_Assigned task_: Nothing outside the range below should be printed. Output exactly the lines from the line with "of 1.70 eV." to the line with "of 1.92 eV.", both included.

**** Exercise material

At the ML-r2SCAN+rVV10 with HSE06 band edges level, a film of copper (111) on SrZn$_2$As$_2$ (10-11) (remark: this method failed a lab check) shows an electron barrier of 0.57 eV.

According to ML-r2SCAN+rVV10 with HSE06 band edges, a film of zinc (0001) on Cu$_2$HgGeS$_4$ (001) (remark: this method failed a lab check) has an electron barrier of 0.06 eV.

According to ML-r2SCAN+rVV10 with HSE06 band edges, a film of NbIr (110) on barium tungstate (001) (remark: this method failed a lab check) has an electron barrier of 1.41 eV.

At the ML-r2SCAN+rVV10 with HSE06 band edges level, a film of hexagonal niobium nitride (10-11) on indium monosulfide (010), coincidence cell 3 (remark: this method failed a lab check) shows an electron barrier of 0.80 eV.

According to ML-r2SCAN+rVV10 with HSE06 band edges, a film of zirconium tritelluride (10-1) on neodymium aluminate (10-11) (remark: this method failed a lab check; 4f levels left out) has an electron barrier of 2.13 eV.

At the ML-r2SCAN+rVV10 with HSE06 band edges level, a film of Hf$_3$AlN (021) on aluminum nitride (11-20) (remark: this method failed a lab check) shows an electron barrier of 2.36 eV.

According to ML-r2SCAN+rVV10 with HSE06 band edges, a film of ThIr$_5$ (0001) on zirconium silicate (100) (remark: this method failed a lab check) has an electron barrier of 2.11 eV.

According to ML-r2SCAN+rVV10 with HSE06 band edges, P-6m2 MoP(10-11) on F-43m BeS(110) (remark: this method failed a lab check) has an electron barrier of 1.59 eV.

At the ML-r2SCAN+rVV10 with HSE06 band edges level, a film of Ti$_2$GaN (10-10) on mercuric fluoride (110) (remark: this method failed a lab check) shows an electron barrier of -0.24 eV.

According to ML-r2SCAN+rVV10 with HSE06 band edges, a film of α-W (110) on Sr$_4$As$_2$O (001) (remark: this method failed a lab check) has an electron barrier of 0.01 eV.

According to ML-r2SCAN+rVV10 with HSE06 band edges, Fm-3m Al(110) on I-42d CuGaS2(110) (remark: this method failed a lab check) has an electron barrier of 1.00 eV.

According to ML-r2SCAN+rVV10 with HSE06 band edges, a film of discandium carbide (0001) on lithium peroxide (10-10) (remark: this method failed a lab check) has an electron barrier of 1.70 eV.

At the ML-r2SCAN+rVV10 with HSE06 band edges level, a film of cubic niobium nitride (100) on titanium nickel tin (110) (remark: this method failed a lab check) shows an electron barrier of 0.17 eV.

According to ML-r2SCAN+rVV10 with HSE06 band edges, a film of scandium monoselenide (100) on indium monoselenide (0001) (P-6m2) (remark: this method failed a lab check) has an electron barrier of -0.13 eV.

According to ML-r2SCAN+rVV10 with HSE06 band edges, a film of tantalum digermanide (0001) on tin dioxide (100) (remark: this method failed a lab check) has an electron barrier of -0.31 eV.

According to ML-r2SCAN+rVV10 with HSE06 band edges, P42/mnm RuO2(100) on Fm-3m Li2Te(111) (remark: this method failed a lab check) has an electron barrier of 2.58 eV.

According to ML-r2SCAN+rVV10 with HSE06 band edges, a film of Hf$_2$Ge (112) on calcium scandate (100) (remark: this method failed a lab check) has an electron barrier of 1.13 eV.

According to ML-r2SCAN+rVV10 with HSE06 band edges, a film of antimony (0001) on Zr$_3$GeO$_8$ (101) (remark: this method failed a lab check) has an electron barrier of 2.58 eV.

According to ML-r2SCAN+rVV10 with HSE06 band edges, a film of tetrapalladium sulfide (100) on magnesium hydride (100) (remark: this method failed a lab check) has an electron barrier of 1.92 eV.

According to ML-r2SCAN+rVV10 with HSE06 band edges, a film of Ti$_2$GaC (10-10) on nickel fluoride (101) (remark: this method failed a lab check) has an electron barrier of 2.39 eV.

At the ML-r2SCAN+rVV10 with HSE06 band edges level, Pbcn W2C(010) on R-3m MgAl2Se4(0001) (remark: this method failed a lab check) shows an electron barrier of 0.28 eV.

According to ML-r2SCAN+rVV10 with HSE06 band edges, a film of PdCoO$_2$ (0001) on calcium dialuminate (100) (remark: this method failed a lab check) has an electron barrier of 1.87 eV.

At the ML-r2SCAN+rVV10 with HSE06 band edges level, a film of aluminum (100) on Ge$_2$ON$_2$ (010) (remark: this method failed a lab check) shows an electron barrier of 1.24 eV.

According to ML-r2SCAN+rVV10 with HSE06 band edges, Pm-3m RuAl(100) on Cmc21 Mg2PN3(100) (remark: this method failed a lab check) has an electron barrier of 3.08 eV.

According to ML-r2SCAN+rVV10 with HSE06 band edges, a film of samarium (0001) on hexagonal molybdenum ditelluride (0001) (remark: this method failed a lab check; 4f levels left out) has an electron barrier of 0.37 eV.

At the ML-r2SCAN+rVV10 with HSE06 band edges level, P-3m1 Sb2Te(0001) on P-3m1 BaMg2As2(10-11) (remark: this method failed a lab check) shows an electron barrier of 1.33 eV.

According to ML-r2SCAN+rVV10 with HSE06 band edges, a film of platinum silicide (101) on cadmium bromide (0001) [4H polytype] (remark: this method failed a lab check) has an electron barrier of 0.61 eV.

At the ML-r2SCAN+rVV10 with HSE06 band edges level, a film of Y$_2$BiO$_2$ (001) on antimony telluride (0001) (remark: this method failed a lab check) shows an electron barrier of -0.35 eV.

According to ML-r2SCAN+rVV10 with HSE06 band edges, Fm-3m Pd(100) on P21/c As2Se3(010) (remark: this method failed a lab check) has an electron barrier of 1.24 eV.

According to ML-r2SCAN+rVV10 with HSE06 band edges, a film of Sb$_2$Te (0001) on tellurium (10-10) (remark: this method failed a lab check) has an electron barrier of 0.21 eV.

According to ML-r2SCAN+rVV10 with HSE06 band edges, P4/mmm FePt(001) on Fm-3m Li2O(111) (remark: this method failed a lab check) has an electron barrier of 4.28 eV.

At the ML-r2SCAN+rVV10 with HSE06 band edges level, a film of platinum (110) on lithium antimonide (111), coincidence cell 2 (remark: this method failed a lab check) shows an electron barrier of 0.73 eV.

********

_Written reply_:
According to ML-r2SCAN+rVV10 with HSE06 band edges, a film of discandium carbide (0001) on lithium peroxide (10-10) (remark: this method failed a lab check) has an electron barrier of 1.70 eV.

At the ML-r2SCAN+rVV10 with HSE06 band edges level, a film of cubic niobium nitride (100) on titanium nickel tin (110) (remark: this method failed a lab check) shows an electron barrier of 0.17 eV.

According to ML-r2SCAN+rVV10 with HSE06 band edges, a film of scandium monoselenide (100) on indium monoselenide (0001) (P-6m2) (remark: this method failed a lab check) has an electron barrier of -0.13 eV.

According to ML-r2SCAN+rVV10 with HSE06 band edges, a film of tantalum digermanide (0001) on tin dioxide (100) (remark: this method failed a lab check) has an electron barrier of -0.31 eV.

According to ML-r2SCAN+rVV10 with HSE06 band edges, P42/mnm RuO2(100) on Fm-3m Li2Te(111) (remark: this method failed a lab check) has an electron barrier of 2.58 eV.

According to ML-r2SCAN+rVV10 with HSE06 band edges, a film of Hf$_2$Ge (112) on calcium scandate (100) (remark: this method failed a lab check) has an electron barrier of 1.13 eV.

According to ML-r2SCAN+rVV10 with HSE06 band edges, a film of antimony (0001) on Zr$_3$GeO$_8$ (101) (remark: this method failed a lab check) has an electron barrier of 2.58 eV.

According to ML-r2SCAN+rVV10 with HSE06 band edges, a film of tetrapalladium sulfide (100) on magnesium hydride (100) (remark: this method failed a lab check) has an electron barrier of 1.92 eV.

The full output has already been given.